▸ **WHAT IS NEEDED**
Find the lines below holding the word "learned" and copy each of them.

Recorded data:
....
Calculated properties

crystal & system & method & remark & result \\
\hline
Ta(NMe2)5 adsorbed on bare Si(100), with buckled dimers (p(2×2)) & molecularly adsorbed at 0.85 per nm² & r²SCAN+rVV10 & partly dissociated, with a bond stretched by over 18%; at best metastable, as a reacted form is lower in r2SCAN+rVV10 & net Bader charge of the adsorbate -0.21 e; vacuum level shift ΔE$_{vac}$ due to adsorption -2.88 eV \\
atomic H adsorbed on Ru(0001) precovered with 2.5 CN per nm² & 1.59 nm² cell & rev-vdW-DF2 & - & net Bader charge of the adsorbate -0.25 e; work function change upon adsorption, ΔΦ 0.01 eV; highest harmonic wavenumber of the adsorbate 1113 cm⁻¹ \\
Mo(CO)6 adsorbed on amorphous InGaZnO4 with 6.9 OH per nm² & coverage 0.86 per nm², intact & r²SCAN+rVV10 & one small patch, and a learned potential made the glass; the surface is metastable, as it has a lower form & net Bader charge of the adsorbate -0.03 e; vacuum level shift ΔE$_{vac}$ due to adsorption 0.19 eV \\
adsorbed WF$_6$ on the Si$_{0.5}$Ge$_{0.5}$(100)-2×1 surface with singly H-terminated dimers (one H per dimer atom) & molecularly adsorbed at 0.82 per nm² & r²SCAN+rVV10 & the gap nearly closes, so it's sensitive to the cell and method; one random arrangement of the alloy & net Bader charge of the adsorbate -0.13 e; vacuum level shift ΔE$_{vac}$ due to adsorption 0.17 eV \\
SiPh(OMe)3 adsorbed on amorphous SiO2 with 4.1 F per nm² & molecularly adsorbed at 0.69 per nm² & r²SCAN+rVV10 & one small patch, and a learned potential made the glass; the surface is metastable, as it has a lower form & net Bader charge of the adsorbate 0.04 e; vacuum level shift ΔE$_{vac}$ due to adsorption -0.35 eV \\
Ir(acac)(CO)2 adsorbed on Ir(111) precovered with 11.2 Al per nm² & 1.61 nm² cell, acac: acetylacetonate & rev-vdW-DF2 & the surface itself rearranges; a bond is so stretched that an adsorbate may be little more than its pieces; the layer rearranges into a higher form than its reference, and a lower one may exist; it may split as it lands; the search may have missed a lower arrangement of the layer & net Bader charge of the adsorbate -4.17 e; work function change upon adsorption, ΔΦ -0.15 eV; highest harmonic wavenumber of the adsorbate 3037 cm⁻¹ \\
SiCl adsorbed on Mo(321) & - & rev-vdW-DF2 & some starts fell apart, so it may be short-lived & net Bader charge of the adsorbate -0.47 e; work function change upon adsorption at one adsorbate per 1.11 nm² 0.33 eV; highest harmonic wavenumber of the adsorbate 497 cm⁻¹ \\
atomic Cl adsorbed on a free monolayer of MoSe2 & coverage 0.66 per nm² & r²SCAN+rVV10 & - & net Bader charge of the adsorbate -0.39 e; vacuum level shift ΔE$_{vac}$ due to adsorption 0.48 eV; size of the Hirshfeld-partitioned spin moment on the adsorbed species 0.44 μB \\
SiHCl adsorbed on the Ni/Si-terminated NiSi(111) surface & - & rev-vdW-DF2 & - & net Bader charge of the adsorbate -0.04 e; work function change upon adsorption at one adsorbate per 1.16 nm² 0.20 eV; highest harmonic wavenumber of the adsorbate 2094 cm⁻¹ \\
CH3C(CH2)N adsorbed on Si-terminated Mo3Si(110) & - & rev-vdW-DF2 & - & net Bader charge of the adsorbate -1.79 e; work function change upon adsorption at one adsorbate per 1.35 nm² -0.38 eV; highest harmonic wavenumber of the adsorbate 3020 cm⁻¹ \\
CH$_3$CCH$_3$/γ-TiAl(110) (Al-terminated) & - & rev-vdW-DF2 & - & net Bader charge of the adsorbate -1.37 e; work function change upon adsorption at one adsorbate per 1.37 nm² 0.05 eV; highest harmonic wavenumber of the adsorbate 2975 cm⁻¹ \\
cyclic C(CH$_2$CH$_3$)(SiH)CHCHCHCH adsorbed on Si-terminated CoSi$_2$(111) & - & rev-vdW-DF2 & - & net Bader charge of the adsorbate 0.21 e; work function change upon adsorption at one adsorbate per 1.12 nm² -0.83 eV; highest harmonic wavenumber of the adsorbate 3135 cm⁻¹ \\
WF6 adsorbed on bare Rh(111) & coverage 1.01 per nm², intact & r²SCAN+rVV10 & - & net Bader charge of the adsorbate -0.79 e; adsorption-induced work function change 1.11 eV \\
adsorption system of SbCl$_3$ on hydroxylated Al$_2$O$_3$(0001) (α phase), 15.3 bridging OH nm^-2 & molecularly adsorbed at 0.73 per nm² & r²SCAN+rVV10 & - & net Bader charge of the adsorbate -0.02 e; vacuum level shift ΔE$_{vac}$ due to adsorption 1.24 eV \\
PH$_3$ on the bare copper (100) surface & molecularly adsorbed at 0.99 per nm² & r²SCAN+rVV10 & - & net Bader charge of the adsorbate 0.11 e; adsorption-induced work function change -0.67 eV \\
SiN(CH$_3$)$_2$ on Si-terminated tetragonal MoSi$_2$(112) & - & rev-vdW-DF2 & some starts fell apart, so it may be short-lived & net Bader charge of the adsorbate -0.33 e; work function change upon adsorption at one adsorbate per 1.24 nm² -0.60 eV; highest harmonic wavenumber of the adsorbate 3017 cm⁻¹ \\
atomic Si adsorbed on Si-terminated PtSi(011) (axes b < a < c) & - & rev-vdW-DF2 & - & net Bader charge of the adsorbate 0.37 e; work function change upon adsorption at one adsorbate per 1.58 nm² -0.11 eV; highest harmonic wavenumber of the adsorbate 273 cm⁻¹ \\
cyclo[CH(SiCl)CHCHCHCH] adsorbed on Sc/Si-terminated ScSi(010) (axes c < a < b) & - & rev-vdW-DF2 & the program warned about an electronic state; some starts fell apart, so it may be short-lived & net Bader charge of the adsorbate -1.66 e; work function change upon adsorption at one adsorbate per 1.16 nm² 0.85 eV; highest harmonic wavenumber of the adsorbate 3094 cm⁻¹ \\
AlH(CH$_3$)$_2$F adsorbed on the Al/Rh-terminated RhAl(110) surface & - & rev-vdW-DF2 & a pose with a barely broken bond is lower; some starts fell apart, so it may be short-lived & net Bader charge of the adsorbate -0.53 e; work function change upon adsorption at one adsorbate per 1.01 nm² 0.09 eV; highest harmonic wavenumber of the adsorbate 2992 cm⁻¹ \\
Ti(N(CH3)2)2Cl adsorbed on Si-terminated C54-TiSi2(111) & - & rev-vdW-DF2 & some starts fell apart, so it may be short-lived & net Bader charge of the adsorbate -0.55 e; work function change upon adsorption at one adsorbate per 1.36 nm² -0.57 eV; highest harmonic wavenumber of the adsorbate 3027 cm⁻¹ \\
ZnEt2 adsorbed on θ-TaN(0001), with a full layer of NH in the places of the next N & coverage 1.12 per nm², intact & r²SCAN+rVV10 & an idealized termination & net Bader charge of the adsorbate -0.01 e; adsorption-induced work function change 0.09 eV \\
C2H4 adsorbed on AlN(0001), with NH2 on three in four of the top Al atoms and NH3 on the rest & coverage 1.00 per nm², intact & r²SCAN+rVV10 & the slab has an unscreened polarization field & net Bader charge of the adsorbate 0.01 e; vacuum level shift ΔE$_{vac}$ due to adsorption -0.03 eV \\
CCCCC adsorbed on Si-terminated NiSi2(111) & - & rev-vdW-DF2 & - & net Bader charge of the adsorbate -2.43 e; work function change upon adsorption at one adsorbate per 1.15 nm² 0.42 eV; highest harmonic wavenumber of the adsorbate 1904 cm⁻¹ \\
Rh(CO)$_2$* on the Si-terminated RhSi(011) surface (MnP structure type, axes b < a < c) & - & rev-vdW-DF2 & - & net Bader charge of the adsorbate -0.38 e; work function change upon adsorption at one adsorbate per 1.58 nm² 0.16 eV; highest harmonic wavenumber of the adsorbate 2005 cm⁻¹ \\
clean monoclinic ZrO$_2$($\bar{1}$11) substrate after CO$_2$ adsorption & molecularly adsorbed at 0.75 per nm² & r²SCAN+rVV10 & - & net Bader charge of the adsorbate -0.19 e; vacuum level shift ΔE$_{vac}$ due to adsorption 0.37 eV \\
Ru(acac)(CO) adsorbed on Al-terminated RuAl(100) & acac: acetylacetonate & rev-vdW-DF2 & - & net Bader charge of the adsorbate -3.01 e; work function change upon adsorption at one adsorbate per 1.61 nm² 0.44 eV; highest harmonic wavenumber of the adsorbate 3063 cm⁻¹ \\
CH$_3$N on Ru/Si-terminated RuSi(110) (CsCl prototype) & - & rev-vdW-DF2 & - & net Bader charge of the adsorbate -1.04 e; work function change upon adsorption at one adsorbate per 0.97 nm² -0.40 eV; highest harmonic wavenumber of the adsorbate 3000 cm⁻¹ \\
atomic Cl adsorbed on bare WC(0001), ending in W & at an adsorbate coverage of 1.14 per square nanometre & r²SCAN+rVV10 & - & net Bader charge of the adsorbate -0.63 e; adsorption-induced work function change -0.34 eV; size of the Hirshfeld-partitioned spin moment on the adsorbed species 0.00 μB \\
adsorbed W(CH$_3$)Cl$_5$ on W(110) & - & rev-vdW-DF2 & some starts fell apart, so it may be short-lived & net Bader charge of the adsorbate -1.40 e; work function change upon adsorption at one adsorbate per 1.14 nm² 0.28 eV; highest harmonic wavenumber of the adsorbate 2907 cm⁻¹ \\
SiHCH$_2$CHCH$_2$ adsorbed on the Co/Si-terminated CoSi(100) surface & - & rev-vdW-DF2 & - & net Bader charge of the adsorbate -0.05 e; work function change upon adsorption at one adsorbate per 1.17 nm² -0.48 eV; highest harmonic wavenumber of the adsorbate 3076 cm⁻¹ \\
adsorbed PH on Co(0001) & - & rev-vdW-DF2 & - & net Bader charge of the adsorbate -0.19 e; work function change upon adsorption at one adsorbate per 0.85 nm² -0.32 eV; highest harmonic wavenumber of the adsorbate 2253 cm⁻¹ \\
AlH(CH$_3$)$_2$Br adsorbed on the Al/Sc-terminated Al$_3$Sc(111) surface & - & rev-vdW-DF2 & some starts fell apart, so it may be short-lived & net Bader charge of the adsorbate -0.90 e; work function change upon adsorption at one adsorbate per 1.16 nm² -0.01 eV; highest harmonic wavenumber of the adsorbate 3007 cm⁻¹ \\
....
▸ **ANSWER TO THIS TASK**
Mo(CO)6 adsorbed on amorphous InGaZnO4 with 6.9 OH per nm² & coverage 0.86 per nm², intact & r²SCAN+rVV10 & one small patch, and a learned potential made the glass; the surface is metastable, as it has a lower form & net Bader charge of the adsorbate -0.03 e; vacuum level shift ΔE$_{vac}$ due to adsorption 0.19 eV \\
SiPh(OMe)3 adsorbed on amorphous SiO2 with 4.1 F per nm² & molecularly adsorbed at 0.69 per nm² & r²SCAN+rVV10 & one small patch, and a learned potential made the glass; the surface is metastable, as it has a lower form & net Bader charge of the adsorbate 0.04 e; vacuum level shift ΔE$_{vac}$ due to adsorption -0.35 eV \\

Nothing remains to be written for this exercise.